[INSTRUCTIONS TO FOLLOW] Repeat precisely the span of lines below that opens with the line containing "ML-estimated HSE06 gives" and closes with the line containing "We ran estimated r2SCAN+rVV10 on Pnma", both included.
....
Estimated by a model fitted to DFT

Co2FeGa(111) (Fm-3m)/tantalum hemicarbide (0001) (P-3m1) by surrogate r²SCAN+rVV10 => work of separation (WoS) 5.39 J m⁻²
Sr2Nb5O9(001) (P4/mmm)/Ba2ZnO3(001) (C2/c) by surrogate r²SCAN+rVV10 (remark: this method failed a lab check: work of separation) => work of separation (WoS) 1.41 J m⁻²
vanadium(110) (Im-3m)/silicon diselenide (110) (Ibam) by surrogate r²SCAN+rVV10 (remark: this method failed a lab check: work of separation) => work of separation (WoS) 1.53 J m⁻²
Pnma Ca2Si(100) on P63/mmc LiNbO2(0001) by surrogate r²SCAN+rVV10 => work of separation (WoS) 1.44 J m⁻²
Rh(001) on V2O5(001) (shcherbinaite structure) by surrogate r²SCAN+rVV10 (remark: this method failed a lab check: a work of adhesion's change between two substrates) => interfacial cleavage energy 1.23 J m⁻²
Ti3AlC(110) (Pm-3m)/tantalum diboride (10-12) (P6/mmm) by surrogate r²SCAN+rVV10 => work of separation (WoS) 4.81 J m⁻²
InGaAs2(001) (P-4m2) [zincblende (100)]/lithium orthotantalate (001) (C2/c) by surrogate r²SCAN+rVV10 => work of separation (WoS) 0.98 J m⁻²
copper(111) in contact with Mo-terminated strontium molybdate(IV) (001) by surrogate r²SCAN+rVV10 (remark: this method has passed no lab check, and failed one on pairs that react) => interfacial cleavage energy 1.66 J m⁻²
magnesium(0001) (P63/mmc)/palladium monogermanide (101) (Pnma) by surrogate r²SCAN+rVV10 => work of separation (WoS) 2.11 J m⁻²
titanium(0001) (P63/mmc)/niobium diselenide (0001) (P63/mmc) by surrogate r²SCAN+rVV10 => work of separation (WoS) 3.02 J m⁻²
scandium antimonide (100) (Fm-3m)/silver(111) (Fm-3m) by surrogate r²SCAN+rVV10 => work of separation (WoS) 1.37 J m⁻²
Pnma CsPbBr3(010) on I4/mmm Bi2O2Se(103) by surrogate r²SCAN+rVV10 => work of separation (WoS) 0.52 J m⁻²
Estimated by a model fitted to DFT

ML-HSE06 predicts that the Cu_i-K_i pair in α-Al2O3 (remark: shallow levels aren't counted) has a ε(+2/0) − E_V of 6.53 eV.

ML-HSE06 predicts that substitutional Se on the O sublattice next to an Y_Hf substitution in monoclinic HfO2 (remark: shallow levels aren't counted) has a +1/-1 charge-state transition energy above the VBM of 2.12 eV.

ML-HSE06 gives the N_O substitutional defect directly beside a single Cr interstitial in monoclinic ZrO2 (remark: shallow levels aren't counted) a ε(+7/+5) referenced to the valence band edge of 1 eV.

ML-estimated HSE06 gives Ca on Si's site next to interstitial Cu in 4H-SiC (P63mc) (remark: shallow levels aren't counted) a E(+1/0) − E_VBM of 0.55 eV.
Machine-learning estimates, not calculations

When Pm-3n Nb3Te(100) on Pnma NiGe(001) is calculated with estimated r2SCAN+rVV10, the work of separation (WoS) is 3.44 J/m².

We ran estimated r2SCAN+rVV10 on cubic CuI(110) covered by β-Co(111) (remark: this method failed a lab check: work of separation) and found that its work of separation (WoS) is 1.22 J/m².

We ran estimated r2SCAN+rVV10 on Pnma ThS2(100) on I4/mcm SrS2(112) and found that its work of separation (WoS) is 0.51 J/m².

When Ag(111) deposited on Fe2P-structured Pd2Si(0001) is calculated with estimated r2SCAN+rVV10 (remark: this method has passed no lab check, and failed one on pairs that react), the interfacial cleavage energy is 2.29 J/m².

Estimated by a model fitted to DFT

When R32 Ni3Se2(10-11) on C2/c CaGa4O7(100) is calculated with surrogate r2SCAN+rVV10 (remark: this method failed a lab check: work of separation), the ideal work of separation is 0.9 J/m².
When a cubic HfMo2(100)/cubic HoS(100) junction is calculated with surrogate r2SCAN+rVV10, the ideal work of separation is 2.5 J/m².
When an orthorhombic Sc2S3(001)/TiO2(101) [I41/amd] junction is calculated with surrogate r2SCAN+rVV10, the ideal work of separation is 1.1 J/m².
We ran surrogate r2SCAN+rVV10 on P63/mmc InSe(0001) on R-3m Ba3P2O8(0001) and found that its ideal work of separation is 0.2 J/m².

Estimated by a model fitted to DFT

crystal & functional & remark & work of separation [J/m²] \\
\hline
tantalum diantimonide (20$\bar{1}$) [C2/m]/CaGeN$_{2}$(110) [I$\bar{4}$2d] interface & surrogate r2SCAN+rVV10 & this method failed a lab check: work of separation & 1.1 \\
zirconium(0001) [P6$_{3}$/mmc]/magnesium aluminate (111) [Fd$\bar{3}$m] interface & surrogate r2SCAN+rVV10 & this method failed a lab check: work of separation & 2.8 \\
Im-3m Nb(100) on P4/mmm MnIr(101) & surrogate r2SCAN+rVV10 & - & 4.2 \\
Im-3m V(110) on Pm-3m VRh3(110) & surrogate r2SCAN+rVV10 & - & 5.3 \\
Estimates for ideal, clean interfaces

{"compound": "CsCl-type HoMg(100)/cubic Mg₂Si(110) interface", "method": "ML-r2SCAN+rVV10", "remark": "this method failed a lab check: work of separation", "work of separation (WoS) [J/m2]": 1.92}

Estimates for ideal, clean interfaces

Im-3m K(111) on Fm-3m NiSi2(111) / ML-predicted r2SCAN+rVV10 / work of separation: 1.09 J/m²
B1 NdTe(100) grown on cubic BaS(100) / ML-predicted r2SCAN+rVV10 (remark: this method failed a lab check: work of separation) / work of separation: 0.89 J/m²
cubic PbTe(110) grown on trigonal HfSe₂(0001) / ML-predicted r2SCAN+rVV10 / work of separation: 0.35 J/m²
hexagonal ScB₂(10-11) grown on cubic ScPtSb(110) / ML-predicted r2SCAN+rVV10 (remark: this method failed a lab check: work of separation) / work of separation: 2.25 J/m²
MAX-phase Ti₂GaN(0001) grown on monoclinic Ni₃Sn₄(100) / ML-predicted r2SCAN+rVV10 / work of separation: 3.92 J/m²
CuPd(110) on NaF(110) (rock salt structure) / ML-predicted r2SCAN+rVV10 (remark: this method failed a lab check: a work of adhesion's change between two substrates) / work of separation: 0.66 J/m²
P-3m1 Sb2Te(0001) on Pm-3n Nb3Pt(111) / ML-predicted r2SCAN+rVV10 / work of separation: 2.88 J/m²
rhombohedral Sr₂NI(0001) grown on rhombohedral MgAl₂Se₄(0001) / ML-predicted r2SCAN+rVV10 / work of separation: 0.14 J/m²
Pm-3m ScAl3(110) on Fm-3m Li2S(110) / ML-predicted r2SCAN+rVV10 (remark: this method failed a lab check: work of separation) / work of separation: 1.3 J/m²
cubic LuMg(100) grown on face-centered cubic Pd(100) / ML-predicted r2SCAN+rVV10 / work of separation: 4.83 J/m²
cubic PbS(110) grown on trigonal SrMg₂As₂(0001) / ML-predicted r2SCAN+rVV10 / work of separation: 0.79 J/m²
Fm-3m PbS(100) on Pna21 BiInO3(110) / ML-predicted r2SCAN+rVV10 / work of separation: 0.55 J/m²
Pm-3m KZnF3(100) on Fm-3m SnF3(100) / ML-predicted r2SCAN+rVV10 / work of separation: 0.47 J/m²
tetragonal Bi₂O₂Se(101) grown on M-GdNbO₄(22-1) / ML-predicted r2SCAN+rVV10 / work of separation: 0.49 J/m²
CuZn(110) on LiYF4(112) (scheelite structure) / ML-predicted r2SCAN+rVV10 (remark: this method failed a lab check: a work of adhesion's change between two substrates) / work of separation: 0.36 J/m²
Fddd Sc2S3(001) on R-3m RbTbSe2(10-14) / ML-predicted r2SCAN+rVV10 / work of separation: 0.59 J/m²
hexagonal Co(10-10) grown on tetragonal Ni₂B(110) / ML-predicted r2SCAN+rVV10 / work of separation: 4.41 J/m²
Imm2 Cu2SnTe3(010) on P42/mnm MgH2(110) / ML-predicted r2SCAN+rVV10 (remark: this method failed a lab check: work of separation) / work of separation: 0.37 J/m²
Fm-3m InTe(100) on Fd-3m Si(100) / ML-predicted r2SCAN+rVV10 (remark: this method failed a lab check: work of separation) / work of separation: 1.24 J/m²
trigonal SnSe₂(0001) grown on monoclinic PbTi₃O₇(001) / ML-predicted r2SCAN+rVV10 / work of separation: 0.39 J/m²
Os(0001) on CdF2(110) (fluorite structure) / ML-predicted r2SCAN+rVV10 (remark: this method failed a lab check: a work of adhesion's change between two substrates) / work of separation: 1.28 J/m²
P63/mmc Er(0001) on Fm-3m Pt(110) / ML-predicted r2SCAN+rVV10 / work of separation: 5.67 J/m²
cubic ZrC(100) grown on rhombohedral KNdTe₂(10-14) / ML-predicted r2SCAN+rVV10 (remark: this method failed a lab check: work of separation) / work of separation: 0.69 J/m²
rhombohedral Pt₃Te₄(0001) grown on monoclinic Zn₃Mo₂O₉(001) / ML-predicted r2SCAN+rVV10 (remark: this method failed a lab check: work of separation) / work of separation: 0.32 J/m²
....
[WORKED SOLUTION]
ML-estimated HSE06 gives Ca on Si's site next to interstitial Cu in 4H-SiC (P63mc) (remark: shallow levels aren't counted) a E(+1/0) − E_VBM of 0.55 eV.
Machine-learning estimates, not calculations

When Pm-3n Nb3Te(100) on Pnma NiGe(001) is calculated with estimated r2SCAN+rVV10, the work of separation (WoS) is 3.44 J/m².

We ran estimated r2SCAN+rVV10 on cubic CuI(110) covered by β-Co(111) (remark: this method failed a lab check: work of separation) and found that its work of separation (WoS) is 1.22 J/m².

We ran estimated r2SCAN+rVV10 on Pnma ThS2(100) on I4/mcm SrS2(112) and found that its work of separation (WoS) is 0.51 J/m².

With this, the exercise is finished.